* _Exercise goal_:
This task calls for copying every line in the data below that contains the word "failed".

* _Dataset extract_:
Approximate values from a learned model for materials that may not exist (not first-principles results).

ML-r2SCAN run on VYSe2S2 in P-1 finished: E_f = -1.39 eV per atom
ML-r2SCAN run on Ti2As2O12S in Cc finished: effective mass of holes = 5.7 m0
ML-RPBE run on AlGa26NbTi8BaO5 in I4mm, (001) slab finished: Ead of H using RPBE = -0.04 eV
ML-r2SCAN run on ScV/amorphous SiO2 (remark: a learned potential made the glass) finished: ideal work of separation with unrelaxed surfaces = 3.29 J/m2
ML-r2SCAN+rVV10 run on Cmcm CaPtO3(110) on P-3m1 Ba5Ta4O15(0001) (remark: this method failed a lab check) finished: ideal work of separation = 1.35 J/m2
ML-r2SCAN with HSE06's shift run on amorphous Zr0.53Ti0.32Ba0.15O1.85 (remark: a learned potential made the glass; this method failed a lab check) finished: predicted optical band gap (Tauc) = 4.51 eV
ML-HSE06 run on amorphous Sc42Al42La13Si3 oxide (remark: a learned potential made the glass) finished: predicted energy gap including band tails = 5.30 eV
ML-r2SCAN run on Mn8WNb3 in P3m1 finished: rigidity modulus = 103 GPa
ML-r2SCAN+rVV10 with HSE06 band edges run on ZrSiO4 (110) (I4_1/amd)/Bi2OS2 (001) (P4/nmm) heterojunction, lattice match 2 finished: valence band offset of ZrSiO4 with respect to Bi2OS2 = -3.57 eV
ML-r2SCAN run on amorphous In0.66Ge0.19Zr0.15O1.67 (remark: a learned potential made the glass) finished: DC dielectric constant = 15.8
ML-PBE0 run on HfSiO4 in I41/amd, Y on Hf's site (remark: further charges may be stable) finished: (−/0) defect level above the top of the valence band = 0.77 eV
ML-r2SCAN+rVV10 run on C9H8N2S5 in P-1 finished: predicted Eg = 1.66 eV
ML-r2SCAN+rVV10 with HSE06 band edges run on Os (0001)/Ta2O5 (111) finished: Schottky barrier to the conduction band = 1.37 eV
ML-r2SCAN run on B13Ir79Pd8 glass (remark: a learned potential made the glass; the modulus is about 15% above a fully relaxed glass's) finished: Young modulus = 165 GPa
ML-r2SCAN run on V2Ho2C3 in C2/m finished: orientation-averaged linear expansion coefficient α(300 K) = 6.3 ppm/°C
ML-r2SCAN run on Sn3O3N2 in Cmcm, (021) slab finished: specific surface energy = 1.20 J/m2
ML-r2SCAN and r2SCAN+rVV10 run on BeNa2SiSe4 in I-42m finished: electronic dielectric constant = 5.25
ML-r2SCAN run on Ba4Y4CuAs6Au in P6_3/mmc finished: predicted Eg = 0.00 eV
ML-r2SCAN run on Al4ZrLa in F-43m, neutral La-site vacancy (V_La), La-rich growth conditions finished: formation energy E_f = 2.62 eV
ML-r2SCAN+rVV10 run on HfRaS3 in Pnma, (013) slab finished: E_vac − E_VBM = 5.69 eV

* _Solved exercise_:
ML-r2SCAN+rVV10 run on Cmcm CaPtO3(110) on P-3m1 Ba5Ta4O15(0001) (remark: this method failed a lab check) finished: ideal work of separation = 1.35 J/m2
ML-r2SCAN with HSE06's shift run on amorphous Zr0.53Ti0.32Ba0.15O1.85 (remark: a learned potential made the glass; this method failed a lab check) finished: predicted optical band gap (Tauc) = 4.51 eV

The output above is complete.